### Exercise objective
Please write out exactly the lines that begin at the line containing "PBEsol gives rhombohedral" and run to the end of the records.

═════ The data

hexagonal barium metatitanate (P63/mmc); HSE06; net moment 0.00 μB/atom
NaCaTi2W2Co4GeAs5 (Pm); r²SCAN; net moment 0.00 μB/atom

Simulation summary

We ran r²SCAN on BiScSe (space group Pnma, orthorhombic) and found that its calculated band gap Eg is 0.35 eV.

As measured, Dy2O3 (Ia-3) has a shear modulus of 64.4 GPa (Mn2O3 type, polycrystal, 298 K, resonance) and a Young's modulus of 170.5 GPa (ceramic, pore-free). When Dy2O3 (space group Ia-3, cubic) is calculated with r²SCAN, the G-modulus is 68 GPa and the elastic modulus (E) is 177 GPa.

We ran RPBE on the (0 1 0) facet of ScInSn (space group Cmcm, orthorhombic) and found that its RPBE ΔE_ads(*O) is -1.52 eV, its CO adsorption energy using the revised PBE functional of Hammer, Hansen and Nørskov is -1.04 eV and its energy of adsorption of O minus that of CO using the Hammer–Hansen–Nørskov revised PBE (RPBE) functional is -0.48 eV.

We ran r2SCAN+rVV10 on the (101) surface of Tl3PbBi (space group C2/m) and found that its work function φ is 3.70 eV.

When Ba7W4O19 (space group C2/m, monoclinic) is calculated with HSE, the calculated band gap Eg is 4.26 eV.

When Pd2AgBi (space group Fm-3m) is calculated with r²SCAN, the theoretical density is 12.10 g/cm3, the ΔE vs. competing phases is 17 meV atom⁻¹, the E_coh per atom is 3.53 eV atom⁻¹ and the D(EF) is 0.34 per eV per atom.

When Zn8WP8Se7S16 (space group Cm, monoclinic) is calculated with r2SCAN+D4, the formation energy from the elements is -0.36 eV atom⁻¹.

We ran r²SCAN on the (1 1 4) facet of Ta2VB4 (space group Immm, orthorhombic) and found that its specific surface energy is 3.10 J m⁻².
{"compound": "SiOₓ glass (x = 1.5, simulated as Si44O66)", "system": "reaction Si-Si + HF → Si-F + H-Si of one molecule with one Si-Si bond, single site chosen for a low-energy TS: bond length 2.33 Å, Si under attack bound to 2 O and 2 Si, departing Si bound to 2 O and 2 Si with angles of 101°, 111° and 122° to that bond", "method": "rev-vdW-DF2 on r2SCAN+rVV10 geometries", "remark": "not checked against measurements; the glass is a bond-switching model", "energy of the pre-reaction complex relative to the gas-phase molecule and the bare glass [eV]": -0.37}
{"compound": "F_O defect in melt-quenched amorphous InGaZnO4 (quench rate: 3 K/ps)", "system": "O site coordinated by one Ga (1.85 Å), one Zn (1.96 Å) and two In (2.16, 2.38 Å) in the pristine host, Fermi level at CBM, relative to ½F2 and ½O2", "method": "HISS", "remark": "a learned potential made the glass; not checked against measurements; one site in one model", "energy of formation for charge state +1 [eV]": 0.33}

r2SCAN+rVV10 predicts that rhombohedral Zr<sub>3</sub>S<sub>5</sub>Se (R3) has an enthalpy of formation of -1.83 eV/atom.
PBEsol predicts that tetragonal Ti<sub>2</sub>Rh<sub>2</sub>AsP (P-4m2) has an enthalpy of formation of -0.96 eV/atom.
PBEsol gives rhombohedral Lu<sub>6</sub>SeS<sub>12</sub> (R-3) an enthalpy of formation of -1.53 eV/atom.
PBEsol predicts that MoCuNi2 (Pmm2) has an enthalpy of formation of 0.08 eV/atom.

══════════

### Output below
PBEsol gives rhombohedral Lu<sub>6</sub>SeS<sub>12</sub> (R-3) an enthalpy of formation of -1.53 eV/atom.
PBEsol predicts that MoCuNi2 (Pmm2) has an enthalpy of formation of 0.08 eV/atom.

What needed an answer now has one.